What you will do:
The line containing "First-principles data" marks where copying starts, so set down that line and each one after it exactly, through the end of the records.

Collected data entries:
■ ■ ■ ■ ■

We ran DFT (r2SCAN) on the Hf_In-H complex near the amorphous Al2O3/bixbyite In2O3(001) interface (3.7 Å from interface 1, on the bixbyite In2O3 side) (remark: one site in one model; shallow levels aren't counted) and found that its stable charge state across the band gap of bixbyite In2O3 is 2 e.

First-principles data

crystal; space group; case; method; result; measured
NaSCN; R3m; -; DFT (r2SCAN); "density 1.72 g/cm³; energy above competing phases 113 meV/atom; cohesive energy 4.50 eV/atom"; NaSCN (Pnma): density = 1.73 g/cm³
CsNbMoO6; Ima2; -; DFT (r2SCAN); calculated band gap 3.06 eV; -
K3MoO3F3; No. 146; -; DFT (r2SCAN); electronic permittivity by r2SCAN 2.39; -
K2SeS2; No. 36; wavelength: 1550; at 1550 nm, r²SCAN carried to HSE06's gap by Miller's rule; "largest phase-matched effective d at 1550 nm 66.69 pm/V; phase-matched d²/n³ at 1550 nm 425.8 pm²/V²; powder's d at 1550 nm 81.59 pm/V; largest d for like polarisations at 1550 nm 133.67 pm/V"; -
BaSbAsO6; No. 149; -; DFT (r2SCAN); "density 5.39 g/cm³; energy above competing phases 17 meV/atom"; -
Sc2TaMoC4; No. 166; -; DFT (r2SCAN); "density 7.56 g/cm³; energy above competing phases 10 meV/atom; cohesive energy 7.15 eV/atom; states at Fermi level 0.31 per eV per atom"; -
SrCd2O3; No. 160; -; DFT (r2SCAN); net magnetic moment 0.00 μB per atom; -
SrNiSi2; No. 63; -; DFT (r2SCAN); net magnetic moment 0.00 μB per atom; -
AgI; No. 194; -; r²SCAN+rVV10; "lowest optical vibration 47 cm⁻¹; highest vibration at Γ, with the longitudinal shift 109 cm⁻¹; frequency of Ag in step with its own copies 56 cm⁻¹"; -
Mg2ZnGa2; No. 43; wavelength: 250, thickness: 10; PBEsol, for the best-conducting or the mean polarisation; energy of the lowest plasmon for the best-conducting or the mean polarisation 12.60 eV; -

■ ■ ■ ■ ■

Task output:
First-principles data

crystal; space group; case; method; result; measured
NaSCN; R3m; -; DFT (r2SCAN); "density 1.72 g/cm³; energy above competing phases 113 meV/atom; cohesive energy 4.50 eV/atom"; NaSCN (Pnma): density = 1.73 g/cm³
CsNbMoO6; Ima2; -; DFT (r2SCAN); calculated band gap 3.06 eV; -
K3MoO3F3; No. 146; -; DFT (r2SCAN); electronic permittivity by r2SCAN 2.39; -
K2SeS2; No. 36; wavelength: 1550; at 1550 nm, r²SCAN carried to HSE06's gap by Miller's rule; "largest phase-matched effective d at 1550 nm 66.69 pm/V; phase-matched d²/n³ at 1550 nm 425.8 pm²/V²; powder's d at 1550 nm 81.59 pm/V; largest d for like polarisations at 1550 nm 133.67 pm/V"; -
BaSbAsO6; No. 149; -; DFT (r2SCAN); "density 5.39 g/cm³; energy above competing phases 17 meV/atom"; -
Sc2TaMoC4; No. 166; -; DFT (r2SCAN); "density 7.56 g/cm³; energy above competing phases 10 meV/atom; cohesive energy 7.15 eV/atom; states at Fermi level 0.31 per eV per atom"; -
SrCd2O3; No. 160; -; DFT (r2SCAN); net magnetic moment 0.00 μB per atom; -
SrNiSi2; No. 63; -; DFT (r2SCAN); net magnetic moment 0.00 μB per atom; -
AgI; No. 194; -; r²SCAN+rVV10; "lowest optical vibration 47 cm⁻¹; highest vibration at Γ, with the longitudinal shift 109 cm⁻¹; frequency of Ag in step with its own copies 56 cm⁻¹"; -
Mg2ZnGa2; No. 43; wavelength: 250, thickness: 10; PBEsol, for the best-conducting or the mean polarisation; energy of the lowest plasmon for the best-conducting or the mean polarisation 12.60 eV; -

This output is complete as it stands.